* **Work to be completed**: Retype exactly the lines below, beginning with the first and ending with the line where "Within r2SCAN+rVV10, the reaction O-H*" appears.

[Saved data entries]

The reaction Br(g) → Br(surface) on initially bare Si0.5Ge0.5(100), with buckled dimers (p(2×2)), after adsorbing 8.2 Br per nm² (cell area 1.23 nm²) was studied in r2SCAN+rVV10 (remark: this method missed its lab check on metals; a rebuilt layer, which a real surface needn't reach; one random arrangement of the alloy), where its mean ΔE_rxn from zero up to this coverage equals -3.07 eV.
gaseous InC11H31OSi3, the monomer of In2(CH2SiMe3)4(OSiMe3)2 (CH2SiMe3 has SMILES C[Si](C)(C)[CH2-]) (from the crystal with space group P-1, 2 formula units per primitive cell) was studied in rev-vdW-DF2, where its permanent electric dipole moment (μ) equals 2.65 D.
The reaction [C5H14NSi]* + SiH(NMe2)3 → NMe2* + [C5H14NSi]SiH(NMe2)2* (SiH(NMe2)3 = tris(dimethylamino)silane) at a full inhibitor layer of (dimethylamino)trimethylsilane (bound by SiMe3(NMe2) → SiC5H14N* + ½ H2; 1.9 per nm²) on bare Ru(0001) (1.57 nm² cell, gas at 10 Pa) was studied in transition-state theory on r2SCAN+rVV10 (remark: not checked against measurements; from a constrained structure, not a true saddle; with estimated vibrations), where its log10(A / s⁻¹) for the reaction from the adsorbed state at 250 °C equals 10.4 and its log10[k(250 °C)/s⁻¹] for the adsorbed precursor state reacting equals -30.9.
Within r2SCAN+rVV10, the reaction O-H* + O-GaMe2* → (O)2GaMe* + CH4 (later ligand exchange; following O-H* + GaMe3 → O-GaMe2* + CH4; the grafted Ga is bonded to one O and one OH of the surface) on hydroxylated (111) surface of bixbyite-type In2O3, bearing 3.4 bridging OH groups per square nanometre (surface supercell of 1.78 nm²) (remark: not checked against measurements) is found to have a reaction energy including product desorption, at the best site found of 0.73 eV.
AlH(CH3)2* → AlH(CH3)* + CH3* on Al-terminated Al3Ta(110) was studied in optB88-vdW//rev-vdW-DF2 (remark: the same calculation in rev-vdW-DF2 missed its lab check), where its energy barrier for the surface reaction from the adsorbed initial state equals 0.53 eV and its TS energy vs. gas-phase reactant equals -1.12 eV.
Within r2SCAN+rVV10, the reaction [C2H3O2]* + HfCl4 → Cl* + [C2H3O2]HfCl3 at a full inhibitor layer of acetic acid (bound by AcOH + OH* → C2H3O2* + H2O; 3.4 per nm²) on a-SiO2 with an OH site density of 4.1 sites/nm² (supercell area of 1.45 nm²) (remark: an unconfirmed saddle; one patch of a glass that a learned potential made; the slab has a lower form) is found to have a Bader net atomic charge of the reacting Si at the saddle point of 3.31 e, a Bader net atomic charge of the reacting O at the saddle point of -1.36 e, a Bader net atomic charge of the reacting Hf at the saddle point of 2.53 e and a Bader net atomic charge of the reacting Cl at the saddle point of -0.66 e.
An indium–phosphorus divacancy (V_{In}–V_{P}) in cubic InP (space group F-43m, cubic) (charge +1, spin 1/2, about Cs symmetry, nucleus: In with 4 P at 2.54 to 2.57 Å, 2.56 Å from the atom with the most spin) was studied in DD-PBE0 on HSE06 geometries, where its local spin population from Voronoi analysis equals 0.002 electrons.
Within transition-state theory on ωB97M-V//r2SCAN+rVV10, tetrakis(dimethylamido)zirconium adsorbed on a-Al2O3 with an OH site density of 7.2 sites/nm² (1.11 nm² surface unit cell, gas-phase pressure of 10 Pa) (remark: not checked against measurements; crowded by its periodic images; includes a surface proton's move; one patch of a glass that a learned potential made; the slab has a lower form) is found to have a log10 of the equilibrium site occupancy (fraction of sites) by the intact molecule at 250 °C, neglecting reactions of 0.0.
the gas-phase ligand exchange Ru(C2H5)Cp(CO)2 + Si2H6 → RuHCp(CO)2 + CH3CH2SiH2SiH3 was studied in transition-state theory with Eckart tunneling on r2SCAN-D4//ωB97X-D3(BJ) (remark: not checked against measurements; part of the path wasn't followed, so the barrier may be higher), where its log10 k_HPL at 100 °C (k in cm³/molecule/s) equals -37.8, its log10 k_HPL at 200 °C (k in cm³/molecule/s) equals -33.0, its log10 k_HPL at 300 °C (k in cm³/molecule/s) equals -29.8 and its log10 k_HPL at 400 °C (k in cm³/molecule/s) equals -27.5.
H migration by the interstitial mechanism in wurtzite BeO (space group P63mc) (path: the lowest for long-range travel within one plane, charge -1) was studied in DFT (r2SCAN) (remark: not checked against measurements), where its lowest principal value of the elastic dipole difference, saddle point minus orientation-averaged ground state (positive = expansive) equals -0.5 eV, its middle eigenvalue of ΔP = P_saddle − ⟨P_ground state⟩, with ⟨ ⟩ the average over orientations (positive for lattice expansion) equals 1.9 eV and its ΔP_max, largest principal elastic dipole of the transition state after subtracting the orientation-averaged ground-state dipole (positive for dilatation of the crystal) equals 13.9 eV.
Zn(C2H5)2F(ads) → Zn(C2H5)F(ads) + C2H5(ads) on Ir(111) was studied in harmonic transition-state theory on RPBE//rev-vdW-DF2 (remark: no saddle, as the path falls straight to the products; a reactant or product has no intact minimum), where its log10 of the reverse reaction rate per site in s⁻¹ at unit coverages and 300 °C equals -0.2.
Within DFT (r2SCAN), an O atom (bonded to 2 In, 1 Ga and 1 Zn; 2.96 Å from the defect) at interstitial H (charge +1; as a hydroxyl; nearest metals In at 2.6 Å, Ga at 2.6 Å, In at 2.7 Å, Ga at 2.8 Å and In at 2.8 Å) in amorphous In-Ga-Zn oxide (In:Ga:Zn = 2:1:1) (remark: such values missed their lab check; a learned potential made the glass) is found to have a ¹⁷O C_Q of 2.64 MHz and an electric field gradient asymmetry parameter of 0.43.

* **Written solution**:
The reaction Br(g) → Br(surface) on initially bare Si0.5Ge0.5(100), with buckled dimers (p(2×2)), after adsorbing 8.2 Br per nm² (cell area 1.23 nm²) was studied in r2SCAN+rVV10 (remark: this method missed its lab check on metals; a rebuilt layer, which a real surface needn't reach; one random arrangement of the alloy), where its mean ΔE_rxn from zero up to this coverage equals -3.07 eV.
gaseous InC11H31OSi3, the monomer of In2(CH2SiMe3)4(OSiMe3)2 (CH2SiMe3 has SMILES C[Si](C)(C)[CH2-]) (from the crystal with space group P-1, 2 formula units per primitive cell) was studied in rev-vdW-DF2, where its permanent electric dipole moment (μ) equals 2.65 D.
The reaction [C5H14NSi]* + SiH(NMe2)3 → NMe2* + [C5H14NSi]SiH(NMe2)2* (SiH(NMe2)3 = tris(dimethylamino)silane) at a full inhibitor layer of (dimethylamino)trimethylsilane (bound by SiMe3(NMe2) → SiC5H14N* + ½ H2; 1.9 per nm²) on bare Ru(0001) (1.57 nm² cell, gas at 10 Pa) was studied in transition-state theory on r2SCAN+rVV10 (remark: not checked against measurements; from a constrained structure, not a true saddle; with estimated vibrations), where its log10(A / s⁻¹) for the reaction from the adsorbed state at 250 °C equals 10.4 and its log10[k(250 °C)/s⁻¹] for the adsorbed precursor state reacting equals -30.9.
Within r2SCAN+rVV10, the reaction O-H* + O-GaMe2* → (O)2GaMe* + CH4 (later ligand exchange; following O-H* + GaMe3 → O-GaMe2* + CH4; the grafted Ga is bonded to one O and one OH of the surface) on hydroxylated (111) surface of bixbyite-type In2O3, bearing 3.4 bridging OH groups per square nanometre (surface supercell of 1.78 nm²) (remark: not checked against measurements) is found to have a reaction energy including product desorption, at the best site found of 0.73 eV.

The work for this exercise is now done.